* Exercise description *
From the material below, list every line containing "estimated".

* Record extracts *
------------

Values estimated by a neural network for possibly hypothetical materials (not simulated directly):

1. Ni₄La₃Si₄ (#217): ML-r²SCAN bulk modulus B 113 GPa
2. KLiInF5 (C2/c), K and In on each other's sites, charge: 0: ML-r²SCAN close anti-site pair energy 2.51 eV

Estimates, from a fitted model

ML-estimated enthalpy of formation ΔH_f [eV/atom]
Ni2SiS4 -0.63
Nb$_{0.9}$Mg$_{0.1}$P$_{0.95}$ -0.99
OsF$_4$ (osmium tetrafluoride) -1.68
Ba0.8K0.2O2 -1.99
SrSi$_3$ -0.29
K$_4$SrNb$_2$Br$_2$O$_7$ -2.61
NiSiTeO$_6$ -1.81
Lu2Ag9Sb3S15 -0.51
tetragonal Ni$_2$Sb (P4/nmm) -0.23
GaSeCl -1.06
Si$_2$Pd -0.33
SrWO$_3$ -2.58
NaPdNO -0.57
Cs$_3$As$_2$Cl$_3$O$_{17}$ -0.78
K3RhCl6 -1.70
Tb3Sm2TaO10 -3.72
ML-r2SCAN predicts that MgAl2 in I4/mmm has a volume-normalised absorption cross-section of a small spherical particle in water over 700–1350 nm of 1.60 μm²/μm³. ML-r2SCAN gives Au2TlGa2 in P-3m1 a volume-normalised absorption cross-section of a small spherical particle in water over 700–1350 nm of 2.82 μm²/μm³.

------------

* Response to this exercise *
Values estimated by a neural network for possibly hypothetical materials (not simulated directly):
ML-estimated enthalpy of formation ΔH_f [eV/atom]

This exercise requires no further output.